Directions » Return exactly the lines below, starting with the one that has "Sn 2.174 1.165 10.548" and going on through the one that has "In 11.932 11.719 12.083".

[Data excerpts]
▼▼▼

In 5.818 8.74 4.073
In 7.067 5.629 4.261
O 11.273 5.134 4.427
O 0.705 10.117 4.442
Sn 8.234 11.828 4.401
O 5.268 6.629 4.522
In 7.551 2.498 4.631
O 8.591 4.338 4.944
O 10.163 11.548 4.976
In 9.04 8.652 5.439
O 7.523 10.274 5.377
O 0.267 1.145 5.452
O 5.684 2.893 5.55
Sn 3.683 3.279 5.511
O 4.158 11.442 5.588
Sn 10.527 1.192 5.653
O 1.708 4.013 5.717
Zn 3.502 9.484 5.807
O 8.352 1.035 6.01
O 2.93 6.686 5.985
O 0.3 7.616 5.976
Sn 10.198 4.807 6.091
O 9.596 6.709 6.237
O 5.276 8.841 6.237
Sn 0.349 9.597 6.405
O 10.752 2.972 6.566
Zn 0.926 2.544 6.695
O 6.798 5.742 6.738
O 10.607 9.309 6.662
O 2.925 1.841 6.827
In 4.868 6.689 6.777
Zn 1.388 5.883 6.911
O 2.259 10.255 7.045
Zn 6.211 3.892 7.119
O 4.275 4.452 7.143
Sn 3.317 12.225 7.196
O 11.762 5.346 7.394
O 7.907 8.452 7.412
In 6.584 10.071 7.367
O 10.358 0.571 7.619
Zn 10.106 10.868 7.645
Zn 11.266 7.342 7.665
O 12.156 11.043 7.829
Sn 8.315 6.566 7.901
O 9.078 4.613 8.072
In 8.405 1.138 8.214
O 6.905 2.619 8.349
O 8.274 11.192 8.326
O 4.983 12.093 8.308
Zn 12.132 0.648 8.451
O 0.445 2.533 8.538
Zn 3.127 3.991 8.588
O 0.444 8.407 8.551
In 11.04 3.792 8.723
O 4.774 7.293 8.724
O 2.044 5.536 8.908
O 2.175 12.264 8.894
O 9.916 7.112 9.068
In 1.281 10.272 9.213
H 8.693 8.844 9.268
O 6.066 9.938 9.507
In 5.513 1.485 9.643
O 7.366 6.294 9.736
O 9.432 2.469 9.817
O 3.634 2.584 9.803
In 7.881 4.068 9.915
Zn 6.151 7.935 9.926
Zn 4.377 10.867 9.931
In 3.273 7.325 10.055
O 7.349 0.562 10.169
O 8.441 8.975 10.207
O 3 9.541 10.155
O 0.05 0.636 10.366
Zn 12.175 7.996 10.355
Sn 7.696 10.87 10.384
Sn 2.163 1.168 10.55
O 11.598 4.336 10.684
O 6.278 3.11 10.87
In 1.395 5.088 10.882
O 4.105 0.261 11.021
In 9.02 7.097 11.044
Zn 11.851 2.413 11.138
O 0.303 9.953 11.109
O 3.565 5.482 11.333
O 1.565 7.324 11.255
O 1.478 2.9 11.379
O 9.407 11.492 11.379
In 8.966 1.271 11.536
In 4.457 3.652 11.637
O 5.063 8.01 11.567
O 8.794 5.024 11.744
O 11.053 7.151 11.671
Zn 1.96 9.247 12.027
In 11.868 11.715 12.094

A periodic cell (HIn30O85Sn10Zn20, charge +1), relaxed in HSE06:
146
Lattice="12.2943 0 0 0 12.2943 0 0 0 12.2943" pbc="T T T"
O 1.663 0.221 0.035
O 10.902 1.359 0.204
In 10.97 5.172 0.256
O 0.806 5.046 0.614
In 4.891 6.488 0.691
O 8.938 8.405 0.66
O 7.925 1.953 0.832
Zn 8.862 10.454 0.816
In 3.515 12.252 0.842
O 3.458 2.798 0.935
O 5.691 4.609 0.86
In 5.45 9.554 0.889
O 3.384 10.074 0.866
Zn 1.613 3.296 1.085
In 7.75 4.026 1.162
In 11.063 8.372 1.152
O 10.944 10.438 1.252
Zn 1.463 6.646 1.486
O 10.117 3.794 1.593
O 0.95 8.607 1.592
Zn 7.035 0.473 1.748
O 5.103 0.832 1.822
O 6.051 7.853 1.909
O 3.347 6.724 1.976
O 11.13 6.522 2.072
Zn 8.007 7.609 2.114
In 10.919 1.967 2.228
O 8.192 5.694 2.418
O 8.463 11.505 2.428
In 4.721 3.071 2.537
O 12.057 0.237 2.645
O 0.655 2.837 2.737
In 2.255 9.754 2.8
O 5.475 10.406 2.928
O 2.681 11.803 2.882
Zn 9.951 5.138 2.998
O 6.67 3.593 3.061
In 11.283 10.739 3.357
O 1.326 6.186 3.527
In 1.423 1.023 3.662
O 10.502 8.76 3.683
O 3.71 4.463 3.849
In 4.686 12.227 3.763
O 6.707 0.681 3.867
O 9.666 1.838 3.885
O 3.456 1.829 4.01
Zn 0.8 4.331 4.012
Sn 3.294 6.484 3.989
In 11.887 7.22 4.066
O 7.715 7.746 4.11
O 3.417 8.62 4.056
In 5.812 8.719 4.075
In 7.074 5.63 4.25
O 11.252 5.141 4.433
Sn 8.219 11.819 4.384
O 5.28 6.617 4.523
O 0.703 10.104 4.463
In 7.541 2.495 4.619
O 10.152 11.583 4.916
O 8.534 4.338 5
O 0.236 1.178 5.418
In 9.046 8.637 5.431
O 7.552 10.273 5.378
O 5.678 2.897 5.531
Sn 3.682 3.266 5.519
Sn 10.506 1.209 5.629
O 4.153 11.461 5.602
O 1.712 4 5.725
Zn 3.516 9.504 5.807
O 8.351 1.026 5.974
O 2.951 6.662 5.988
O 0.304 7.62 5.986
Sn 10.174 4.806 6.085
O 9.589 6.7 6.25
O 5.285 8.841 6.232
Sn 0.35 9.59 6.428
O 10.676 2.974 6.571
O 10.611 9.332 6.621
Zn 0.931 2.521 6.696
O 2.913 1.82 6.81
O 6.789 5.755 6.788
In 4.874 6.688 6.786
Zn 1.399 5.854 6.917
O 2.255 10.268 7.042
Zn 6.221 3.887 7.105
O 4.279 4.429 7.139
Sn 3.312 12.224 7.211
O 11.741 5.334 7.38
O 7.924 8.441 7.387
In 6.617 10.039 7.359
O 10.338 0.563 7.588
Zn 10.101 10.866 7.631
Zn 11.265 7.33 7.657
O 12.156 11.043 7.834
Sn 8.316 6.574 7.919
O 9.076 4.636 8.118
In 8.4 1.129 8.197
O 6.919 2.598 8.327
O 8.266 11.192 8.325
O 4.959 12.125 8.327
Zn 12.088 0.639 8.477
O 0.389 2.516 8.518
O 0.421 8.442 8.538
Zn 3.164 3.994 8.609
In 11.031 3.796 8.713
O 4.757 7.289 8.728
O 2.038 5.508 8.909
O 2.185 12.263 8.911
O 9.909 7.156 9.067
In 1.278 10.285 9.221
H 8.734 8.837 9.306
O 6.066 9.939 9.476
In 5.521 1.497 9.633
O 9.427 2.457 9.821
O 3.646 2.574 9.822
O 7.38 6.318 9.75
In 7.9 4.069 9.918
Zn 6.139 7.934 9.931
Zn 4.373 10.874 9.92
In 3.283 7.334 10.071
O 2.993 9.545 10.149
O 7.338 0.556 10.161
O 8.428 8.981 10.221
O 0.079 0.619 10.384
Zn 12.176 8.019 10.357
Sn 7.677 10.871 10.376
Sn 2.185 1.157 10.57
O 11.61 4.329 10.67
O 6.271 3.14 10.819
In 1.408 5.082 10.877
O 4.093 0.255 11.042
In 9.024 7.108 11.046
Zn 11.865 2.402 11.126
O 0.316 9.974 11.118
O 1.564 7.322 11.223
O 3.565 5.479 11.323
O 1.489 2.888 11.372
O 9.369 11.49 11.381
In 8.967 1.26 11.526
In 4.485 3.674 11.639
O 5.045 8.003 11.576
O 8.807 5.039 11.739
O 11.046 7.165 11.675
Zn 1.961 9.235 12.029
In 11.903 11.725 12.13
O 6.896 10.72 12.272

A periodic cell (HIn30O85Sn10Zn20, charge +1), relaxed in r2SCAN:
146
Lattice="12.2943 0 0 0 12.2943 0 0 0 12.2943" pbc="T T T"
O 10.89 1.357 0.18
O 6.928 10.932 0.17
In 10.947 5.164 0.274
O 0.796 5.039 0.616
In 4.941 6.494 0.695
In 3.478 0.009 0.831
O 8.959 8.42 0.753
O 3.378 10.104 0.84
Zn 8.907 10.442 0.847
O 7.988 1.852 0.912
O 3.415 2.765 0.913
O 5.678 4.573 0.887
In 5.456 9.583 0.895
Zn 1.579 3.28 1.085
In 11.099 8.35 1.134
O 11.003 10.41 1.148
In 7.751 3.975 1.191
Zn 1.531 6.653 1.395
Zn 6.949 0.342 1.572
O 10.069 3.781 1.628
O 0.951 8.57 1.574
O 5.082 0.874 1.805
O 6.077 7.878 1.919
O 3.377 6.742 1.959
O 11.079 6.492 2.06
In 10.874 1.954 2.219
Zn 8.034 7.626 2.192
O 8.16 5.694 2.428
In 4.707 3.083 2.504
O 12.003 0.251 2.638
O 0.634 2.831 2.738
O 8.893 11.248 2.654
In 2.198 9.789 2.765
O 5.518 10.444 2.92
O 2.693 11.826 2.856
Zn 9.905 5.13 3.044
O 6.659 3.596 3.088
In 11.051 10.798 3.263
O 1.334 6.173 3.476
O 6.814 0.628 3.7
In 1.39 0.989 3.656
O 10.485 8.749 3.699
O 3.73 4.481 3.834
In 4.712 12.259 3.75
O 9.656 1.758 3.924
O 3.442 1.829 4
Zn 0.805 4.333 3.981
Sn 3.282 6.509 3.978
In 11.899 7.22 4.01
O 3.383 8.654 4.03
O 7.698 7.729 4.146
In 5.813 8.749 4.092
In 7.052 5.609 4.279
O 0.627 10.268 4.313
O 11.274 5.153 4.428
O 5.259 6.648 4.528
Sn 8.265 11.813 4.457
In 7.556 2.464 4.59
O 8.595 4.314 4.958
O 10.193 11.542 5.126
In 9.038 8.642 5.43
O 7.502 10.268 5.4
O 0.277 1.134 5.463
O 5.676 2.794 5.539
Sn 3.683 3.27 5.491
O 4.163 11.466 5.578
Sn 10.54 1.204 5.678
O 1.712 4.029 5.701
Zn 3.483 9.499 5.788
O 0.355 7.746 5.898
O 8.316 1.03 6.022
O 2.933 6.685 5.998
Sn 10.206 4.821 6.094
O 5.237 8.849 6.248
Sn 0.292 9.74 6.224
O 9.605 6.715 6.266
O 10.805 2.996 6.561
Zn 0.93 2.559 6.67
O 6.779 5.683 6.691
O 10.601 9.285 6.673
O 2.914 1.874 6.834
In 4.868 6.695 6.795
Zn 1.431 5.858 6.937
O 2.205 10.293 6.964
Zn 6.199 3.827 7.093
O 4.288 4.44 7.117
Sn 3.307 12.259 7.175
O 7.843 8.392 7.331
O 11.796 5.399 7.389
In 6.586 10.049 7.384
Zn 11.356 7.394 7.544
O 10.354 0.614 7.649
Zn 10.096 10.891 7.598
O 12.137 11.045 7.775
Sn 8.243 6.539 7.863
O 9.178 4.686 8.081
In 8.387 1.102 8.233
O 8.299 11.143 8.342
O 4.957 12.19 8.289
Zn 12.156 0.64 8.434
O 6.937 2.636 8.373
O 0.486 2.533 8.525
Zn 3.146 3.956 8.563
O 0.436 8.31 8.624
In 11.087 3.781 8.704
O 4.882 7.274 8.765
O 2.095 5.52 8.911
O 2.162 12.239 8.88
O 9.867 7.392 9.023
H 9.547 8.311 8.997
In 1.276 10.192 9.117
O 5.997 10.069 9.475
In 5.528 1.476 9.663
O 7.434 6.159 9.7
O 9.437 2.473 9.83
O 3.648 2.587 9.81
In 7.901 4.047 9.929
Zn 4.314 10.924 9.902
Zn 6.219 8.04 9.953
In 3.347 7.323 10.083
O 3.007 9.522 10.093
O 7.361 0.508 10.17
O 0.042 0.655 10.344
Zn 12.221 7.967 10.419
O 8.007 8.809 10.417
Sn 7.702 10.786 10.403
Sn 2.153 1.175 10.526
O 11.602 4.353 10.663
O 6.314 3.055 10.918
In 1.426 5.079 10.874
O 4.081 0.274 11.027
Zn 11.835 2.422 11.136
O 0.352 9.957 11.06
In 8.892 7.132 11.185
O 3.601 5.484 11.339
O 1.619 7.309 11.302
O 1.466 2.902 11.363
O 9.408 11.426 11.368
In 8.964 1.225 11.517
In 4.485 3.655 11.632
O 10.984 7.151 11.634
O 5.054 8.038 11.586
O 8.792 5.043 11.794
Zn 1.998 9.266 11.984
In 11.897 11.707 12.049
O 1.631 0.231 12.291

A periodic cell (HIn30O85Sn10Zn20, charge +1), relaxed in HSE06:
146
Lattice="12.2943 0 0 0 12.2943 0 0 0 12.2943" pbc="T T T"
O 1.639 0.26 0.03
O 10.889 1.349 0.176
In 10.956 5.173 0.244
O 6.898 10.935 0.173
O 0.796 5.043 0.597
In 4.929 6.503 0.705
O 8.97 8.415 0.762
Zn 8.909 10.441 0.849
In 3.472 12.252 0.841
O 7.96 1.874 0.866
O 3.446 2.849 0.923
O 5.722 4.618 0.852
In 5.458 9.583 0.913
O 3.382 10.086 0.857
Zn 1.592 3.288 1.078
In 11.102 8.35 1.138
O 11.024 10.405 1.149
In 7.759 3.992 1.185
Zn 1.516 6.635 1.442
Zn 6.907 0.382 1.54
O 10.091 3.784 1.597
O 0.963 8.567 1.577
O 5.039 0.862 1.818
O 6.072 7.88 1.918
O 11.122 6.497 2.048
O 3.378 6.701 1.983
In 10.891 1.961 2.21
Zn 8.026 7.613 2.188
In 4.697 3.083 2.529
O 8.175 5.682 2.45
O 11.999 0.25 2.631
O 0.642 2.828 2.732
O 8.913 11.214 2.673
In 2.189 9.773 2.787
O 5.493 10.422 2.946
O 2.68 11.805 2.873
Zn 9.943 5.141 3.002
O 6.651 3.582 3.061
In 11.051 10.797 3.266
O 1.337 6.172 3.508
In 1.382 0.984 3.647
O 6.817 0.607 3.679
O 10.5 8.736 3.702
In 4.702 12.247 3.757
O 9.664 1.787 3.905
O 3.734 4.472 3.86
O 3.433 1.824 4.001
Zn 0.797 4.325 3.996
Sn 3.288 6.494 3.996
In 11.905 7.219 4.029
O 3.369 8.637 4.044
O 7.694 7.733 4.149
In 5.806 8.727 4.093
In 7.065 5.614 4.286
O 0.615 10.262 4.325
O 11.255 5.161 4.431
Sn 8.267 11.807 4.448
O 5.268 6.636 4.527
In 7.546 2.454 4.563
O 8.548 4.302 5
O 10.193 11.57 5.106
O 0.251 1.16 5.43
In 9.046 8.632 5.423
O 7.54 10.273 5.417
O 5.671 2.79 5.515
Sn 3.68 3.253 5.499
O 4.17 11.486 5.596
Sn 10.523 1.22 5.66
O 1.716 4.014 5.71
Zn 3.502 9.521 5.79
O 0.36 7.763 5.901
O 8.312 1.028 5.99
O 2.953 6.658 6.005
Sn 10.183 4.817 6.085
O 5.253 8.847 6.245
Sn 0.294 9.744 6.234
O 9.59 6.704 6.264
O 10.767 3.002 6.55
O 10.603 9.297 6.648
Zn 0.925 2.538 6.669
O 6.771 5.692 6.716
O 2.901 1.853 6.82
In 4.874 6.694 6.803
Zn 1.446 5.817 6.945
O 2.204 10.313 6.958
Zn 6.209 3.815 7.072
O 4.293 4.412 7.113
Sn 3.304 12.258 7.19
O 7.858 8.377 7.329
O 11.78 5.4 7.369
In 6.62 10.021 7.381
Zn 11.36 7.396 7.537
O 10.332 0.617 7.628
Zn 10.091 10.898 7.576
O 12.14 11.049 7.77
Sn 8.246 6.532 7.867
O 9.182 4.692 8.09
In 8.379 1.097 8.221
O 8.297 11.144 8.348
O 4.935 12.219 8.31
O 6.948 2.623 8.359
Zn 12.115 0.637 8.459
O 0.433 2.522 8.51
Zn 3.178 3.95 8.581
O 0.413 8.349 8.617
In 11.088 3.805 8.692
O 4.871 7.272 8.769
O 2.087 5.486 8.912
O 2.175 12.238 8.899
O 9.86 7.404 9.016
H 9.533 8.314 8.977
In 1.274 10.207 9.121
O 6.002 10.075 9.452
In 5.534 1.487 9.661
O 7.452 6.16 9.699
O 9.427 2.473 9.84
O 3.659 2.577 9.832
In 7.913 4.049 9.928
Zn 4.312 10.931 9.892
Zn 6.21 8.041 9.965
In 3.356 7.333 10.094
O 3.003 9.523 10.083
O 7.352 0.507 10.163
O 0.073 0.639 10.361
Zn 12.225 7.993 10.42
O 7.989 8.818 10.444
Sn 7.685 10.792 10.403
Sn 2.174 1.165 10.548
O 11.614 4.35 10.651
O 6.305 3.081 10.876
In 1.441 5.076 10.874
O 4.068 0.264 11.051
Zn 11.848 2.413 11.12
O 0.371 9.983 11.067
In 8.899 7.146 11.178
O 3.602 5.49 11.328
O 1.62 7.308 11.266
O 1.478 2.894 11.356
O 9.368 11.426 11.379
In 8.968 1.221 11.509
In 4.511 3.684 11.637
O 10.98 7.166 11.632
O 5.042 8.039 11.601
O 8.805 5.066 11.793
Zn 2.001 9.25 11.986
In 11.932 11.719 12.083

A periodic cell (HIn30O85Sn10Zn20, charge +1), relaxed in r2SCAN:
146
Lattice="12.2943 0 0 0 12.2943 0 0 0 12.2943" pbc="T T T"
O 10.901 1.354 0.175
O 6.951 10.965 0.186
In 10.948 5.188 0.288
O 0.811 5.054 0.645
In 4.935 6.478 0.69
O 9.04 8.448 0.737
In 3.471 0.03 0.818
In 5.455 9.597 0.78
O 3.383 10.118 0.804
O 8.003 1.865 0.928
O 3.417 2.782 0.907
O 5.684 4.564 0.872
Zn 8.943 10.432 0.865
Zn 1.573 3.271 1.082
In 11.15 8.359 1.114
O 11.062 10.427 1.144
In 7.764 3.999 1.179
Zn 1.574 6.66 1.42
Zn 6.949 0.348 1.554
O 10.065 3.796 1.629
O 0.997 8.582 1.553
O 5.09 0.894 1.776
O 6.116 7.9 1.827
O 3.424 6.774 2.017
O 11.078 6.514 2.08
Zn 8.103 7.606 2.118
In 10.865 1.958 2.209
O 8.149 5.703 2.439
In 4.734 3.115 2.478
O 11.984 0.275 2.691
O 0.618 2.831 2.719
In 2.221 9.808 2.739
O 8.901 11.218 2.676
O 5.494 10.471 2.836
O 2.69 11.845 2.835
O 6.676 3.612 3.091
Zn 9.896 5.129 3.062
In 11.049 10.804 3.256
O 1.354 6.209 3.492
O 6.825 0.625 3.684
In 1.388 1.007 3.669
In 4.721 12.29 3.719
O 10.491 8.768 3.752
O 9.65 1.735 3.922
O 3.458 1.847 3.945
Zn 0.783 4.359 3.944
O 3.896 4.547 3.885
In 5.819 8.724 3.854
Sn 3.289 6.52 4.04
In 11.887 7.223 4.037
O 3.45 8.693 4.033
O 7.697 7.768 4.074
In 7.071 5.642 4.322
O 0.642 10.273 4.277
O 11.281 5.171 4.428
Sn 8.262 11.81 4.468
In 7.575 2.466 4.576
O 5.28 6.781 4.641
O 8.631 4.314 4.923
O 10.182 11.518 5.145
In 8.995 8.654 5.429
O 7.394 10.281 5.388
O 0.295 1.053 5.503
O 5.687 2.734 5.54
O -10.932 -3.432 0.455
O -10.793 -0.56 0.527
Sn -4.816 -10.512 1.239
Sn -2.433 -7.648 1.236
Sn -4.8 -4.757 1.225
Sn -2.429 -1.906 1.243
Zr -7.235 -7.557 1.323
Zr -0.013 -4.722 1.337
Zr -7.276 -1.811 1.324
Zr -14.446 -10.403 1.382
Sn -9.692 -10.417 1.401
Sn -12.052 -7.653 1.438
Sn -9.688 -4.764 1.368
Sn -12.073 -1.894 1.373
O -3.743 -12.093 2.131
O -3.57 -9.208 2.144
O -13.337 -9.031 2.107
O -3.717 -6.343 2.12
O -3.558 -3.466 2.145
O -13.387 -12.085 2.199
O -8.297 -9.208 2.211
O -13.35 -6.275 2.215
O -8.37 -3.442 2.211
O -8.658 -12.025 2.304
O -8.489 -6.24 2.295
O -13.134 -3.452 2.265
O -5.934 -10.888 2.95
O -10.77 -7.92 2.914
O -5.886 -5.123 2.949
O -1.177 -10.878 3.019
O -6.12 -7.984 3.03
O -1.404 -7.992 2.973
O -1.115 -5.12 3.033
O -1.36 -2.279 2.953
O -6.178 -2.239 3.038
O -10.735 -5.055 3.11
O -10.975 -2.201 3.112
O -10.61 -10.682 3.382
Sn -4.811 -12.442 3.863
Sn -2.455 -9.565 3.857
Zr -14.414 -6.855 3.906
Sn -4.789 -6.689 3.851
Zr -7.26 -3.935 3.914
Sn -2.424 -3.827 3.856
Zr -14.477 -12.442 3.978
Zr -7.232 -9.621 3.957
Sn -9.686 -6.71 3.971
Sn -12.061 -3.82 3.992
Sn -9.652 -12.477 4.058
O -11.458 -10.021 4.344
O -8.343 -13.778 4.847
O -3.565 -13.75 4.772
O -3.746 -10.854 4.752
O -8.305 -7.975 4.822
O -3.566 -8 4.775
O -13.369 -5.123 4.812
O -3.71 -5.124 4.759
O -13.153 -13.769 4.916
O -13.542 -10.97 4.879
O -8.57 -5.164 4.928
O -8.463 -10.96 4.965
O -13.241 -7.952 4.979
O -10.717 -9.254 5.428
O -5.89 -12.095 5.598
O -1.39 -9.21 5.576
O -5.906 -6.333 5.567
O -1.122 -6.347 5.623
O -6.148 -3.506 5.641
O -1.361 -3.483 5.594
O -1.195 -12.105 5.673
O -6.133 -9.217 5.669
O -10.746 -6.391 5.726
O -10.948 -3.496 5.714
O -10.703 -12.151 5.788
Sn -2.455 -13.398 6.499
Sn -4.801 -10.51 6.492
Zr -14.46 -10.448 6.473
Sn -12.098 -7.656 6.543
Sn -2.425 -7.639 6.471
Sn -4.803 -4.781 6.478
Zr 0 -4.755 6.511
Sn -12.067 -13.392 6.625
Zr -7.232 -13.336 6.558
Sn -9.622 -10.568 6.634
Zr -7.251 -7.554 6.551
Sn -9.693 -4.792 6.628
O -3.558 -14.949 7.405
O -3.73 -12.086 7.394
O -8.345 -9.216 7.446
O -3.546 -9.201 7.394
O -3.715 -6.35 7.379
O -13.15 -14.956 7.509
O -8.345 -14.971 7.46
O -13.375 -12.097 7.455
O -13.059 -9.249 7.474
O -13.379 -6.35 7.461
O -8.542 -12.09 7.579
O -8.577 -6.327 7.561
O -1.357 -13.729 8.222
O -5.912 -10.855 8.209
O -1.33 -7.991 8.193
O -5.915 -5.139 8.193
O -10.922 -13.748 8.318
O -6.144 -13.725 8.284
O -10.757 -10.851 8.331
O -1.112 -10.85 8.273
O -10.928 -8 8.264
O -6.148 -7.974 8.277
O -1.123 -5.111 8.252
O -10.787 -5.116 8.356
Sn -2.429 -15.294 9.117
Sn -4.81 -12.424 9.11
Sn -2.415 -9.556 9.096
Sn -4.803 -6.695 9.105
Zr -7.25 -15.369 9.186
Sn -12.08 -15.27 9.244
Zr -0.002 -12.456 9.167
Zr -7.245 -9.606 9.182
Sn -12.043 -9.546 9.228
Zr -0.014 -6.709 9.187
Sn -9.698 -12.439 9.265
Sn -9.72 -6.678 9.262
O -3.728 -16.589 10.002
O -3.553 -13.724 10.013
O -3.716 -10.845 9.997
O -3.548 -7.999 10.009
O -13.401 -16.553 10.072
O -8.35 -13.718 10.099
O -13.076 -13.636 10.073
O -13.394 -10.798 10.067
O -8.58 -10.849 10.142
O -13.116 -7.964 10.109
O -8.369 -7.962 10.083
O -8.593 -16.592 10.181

▲▲▲

The answer »
Sn 2.174 1.165 10.548
O 11.614 4.35 10.651
O 6.305 3.081 10.876
In 1.441 5.076 10.874
O 4.068 0.264 11.051
Zn 11.848 2.413 11.12
O 0.371 9.983 11.067
In 8.899 7.146 11.178
O 3.602 5.49 11.328
O 1.62 7.308 11.266
O 1.478 2.894 11.356
O 9.368 11.426 11.379
In 8.968 1.221 11.509
In 4.511 3.684 11.637
O 10.98 7.166 11.632
O 5.042 8.039 11.601
O 8.805 5.066 11.793
Zn 2.001 9.25 11.986
In 11.932 11.719 12.083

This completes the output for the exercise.